* **TASK INSTRUCTIONS**
Look through the records below for the line holding "Mn6AlGe, P4/mmm, -, ML-DFT". Write it out exactly, with each following line through the line holding "In3N3Nb2Sc4, C2/c, -, ML-DFT".

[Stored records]
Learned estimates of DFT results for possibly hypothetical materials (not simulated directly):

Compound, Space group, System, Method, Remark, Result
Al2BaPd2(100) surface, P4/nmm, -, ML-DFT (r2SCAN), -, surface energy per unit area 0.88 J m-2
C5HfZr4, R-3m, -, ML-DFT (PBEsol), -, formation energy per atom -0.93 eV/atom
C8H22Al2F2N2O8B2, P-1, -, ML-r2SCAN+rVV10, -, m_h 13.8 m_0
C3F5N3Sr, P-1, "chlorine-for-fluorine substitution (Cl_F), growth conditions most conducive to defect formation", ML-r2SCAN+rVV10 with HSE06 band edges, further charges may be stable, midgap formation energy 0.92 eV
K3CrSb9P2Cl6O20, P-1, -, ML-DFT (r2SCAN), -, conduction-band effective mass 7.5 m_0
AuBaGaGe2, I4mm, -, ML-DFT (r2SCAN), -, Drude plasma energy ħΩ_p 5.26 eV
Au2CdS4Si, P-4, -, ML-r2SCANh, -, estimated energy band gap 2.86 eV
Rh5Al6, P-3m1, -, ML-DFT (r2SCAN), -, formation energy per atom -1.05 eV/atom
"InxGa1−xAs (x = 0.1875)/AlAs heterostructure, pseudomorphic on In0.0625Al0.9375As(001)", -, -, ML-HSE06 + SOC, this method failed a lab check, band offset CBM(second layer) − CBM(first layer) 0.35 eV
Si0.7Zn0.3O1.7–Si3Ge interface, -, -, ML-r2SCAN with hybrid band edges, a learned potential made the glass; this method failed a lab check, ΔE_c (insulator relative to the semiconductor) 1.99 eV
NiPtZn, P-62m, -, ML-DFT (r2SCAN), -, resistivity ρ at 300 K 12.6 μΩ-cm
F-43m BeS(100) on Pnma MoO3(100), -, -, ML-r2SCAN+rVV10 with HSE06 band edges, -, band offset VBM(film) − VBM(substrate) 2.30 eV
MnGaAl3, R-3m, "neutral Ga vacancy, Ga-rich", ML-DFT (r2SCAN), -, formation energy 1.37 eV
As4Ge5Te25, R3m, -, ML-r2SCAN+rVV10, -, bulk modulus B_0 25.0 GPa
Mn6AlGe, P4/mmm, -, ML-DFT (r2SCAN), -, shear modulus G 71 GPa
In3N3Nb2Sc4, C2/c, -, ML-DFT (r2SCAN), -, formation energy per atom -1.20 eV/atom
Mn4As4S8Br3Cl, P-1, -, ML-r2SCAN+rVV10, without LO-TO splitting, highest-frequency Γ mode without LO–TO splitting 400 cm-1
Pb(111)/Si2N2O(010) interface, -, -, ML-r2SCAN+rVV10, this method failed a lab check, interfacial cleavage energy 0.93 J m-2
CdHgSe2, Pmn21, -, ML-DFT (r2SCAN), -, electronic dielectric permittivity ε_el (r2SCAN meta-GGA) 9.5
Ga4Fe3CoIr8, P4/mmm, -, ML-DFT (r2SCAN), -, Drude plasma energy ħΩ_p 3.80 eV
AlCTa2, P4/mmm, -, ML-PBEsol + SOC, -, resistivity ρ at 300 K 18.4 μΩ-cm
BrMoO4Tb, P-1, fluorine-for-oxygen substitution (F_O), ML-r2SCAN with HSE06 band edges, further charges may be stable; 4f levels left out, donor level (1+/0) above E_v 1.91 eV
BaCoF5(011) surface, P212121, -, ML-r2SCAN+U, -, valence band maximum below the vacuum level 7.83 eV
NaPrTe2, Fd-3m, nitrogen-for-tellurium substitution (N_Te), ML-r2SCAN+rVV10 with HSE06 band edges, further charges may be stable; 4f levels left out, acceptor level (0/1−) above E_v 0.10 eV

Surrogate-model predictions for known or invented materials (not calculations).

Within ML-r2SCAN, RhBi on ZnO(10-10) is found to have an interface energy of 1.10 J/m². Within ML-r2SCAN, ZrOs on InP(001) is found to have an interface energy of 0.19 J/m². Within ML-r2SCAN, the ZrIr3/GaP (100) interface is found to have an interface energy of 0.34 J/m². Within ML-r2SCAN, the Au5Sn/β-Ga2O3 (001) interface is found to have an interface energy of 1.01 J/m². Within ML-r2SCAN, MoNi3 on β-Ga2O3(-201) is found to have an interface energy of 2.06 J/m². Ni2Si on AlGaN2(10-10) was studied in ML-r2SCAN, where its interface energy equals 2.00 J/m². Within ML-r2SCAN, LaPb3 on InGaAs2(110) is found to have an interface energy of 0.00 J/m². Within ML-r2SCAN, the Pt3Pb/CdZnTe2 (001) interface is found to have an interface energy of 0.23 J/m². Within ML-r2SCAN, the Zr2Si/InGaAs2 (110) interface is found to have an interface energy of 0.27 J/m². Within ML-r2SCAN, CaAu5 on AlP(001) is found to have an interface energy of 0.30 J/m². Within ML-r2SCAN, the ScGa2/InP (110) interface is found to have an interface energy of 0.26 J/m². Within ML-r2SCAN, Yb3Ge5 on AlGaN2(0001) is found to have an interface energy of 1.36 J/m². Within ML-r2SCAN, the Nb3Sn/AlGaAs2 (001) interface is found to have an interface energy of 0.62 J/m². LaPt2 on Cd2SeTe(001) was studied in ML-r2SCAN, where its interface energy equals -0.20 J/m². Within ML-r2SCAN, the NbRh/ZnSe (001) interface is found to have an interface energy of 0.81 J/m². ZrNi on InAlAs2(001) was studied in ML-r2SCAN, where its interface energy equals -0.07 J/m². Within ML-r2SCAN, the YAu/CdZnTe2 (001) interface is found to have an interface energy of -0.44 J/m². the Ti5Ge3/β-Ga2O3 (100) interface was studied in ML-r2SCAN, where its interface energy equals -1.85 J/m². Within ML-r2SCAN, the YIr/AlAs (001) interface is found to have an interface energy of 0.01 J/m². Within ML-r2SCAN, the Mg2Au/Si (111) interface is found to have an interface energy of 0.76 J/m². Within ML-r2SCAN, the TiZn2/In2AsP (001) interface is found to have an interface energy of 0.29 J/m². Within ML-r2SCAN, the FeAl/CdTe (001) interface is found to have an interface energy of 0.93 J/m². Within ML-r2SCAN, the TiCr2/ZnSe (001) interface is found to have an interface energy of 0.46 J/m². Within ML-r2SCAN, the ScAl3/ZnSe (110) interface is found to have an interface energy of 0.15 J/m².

* **ANSWER BOX**
Mn6AlGe, P4/mmm, -, ML-DFT (r2SCAN), -, shear modulus G 71 GPa
In3N3Nb2Sc4, C2/c, -, ML-DFT (r2SCAN), -, formation energy per atom -1.20 eV/atom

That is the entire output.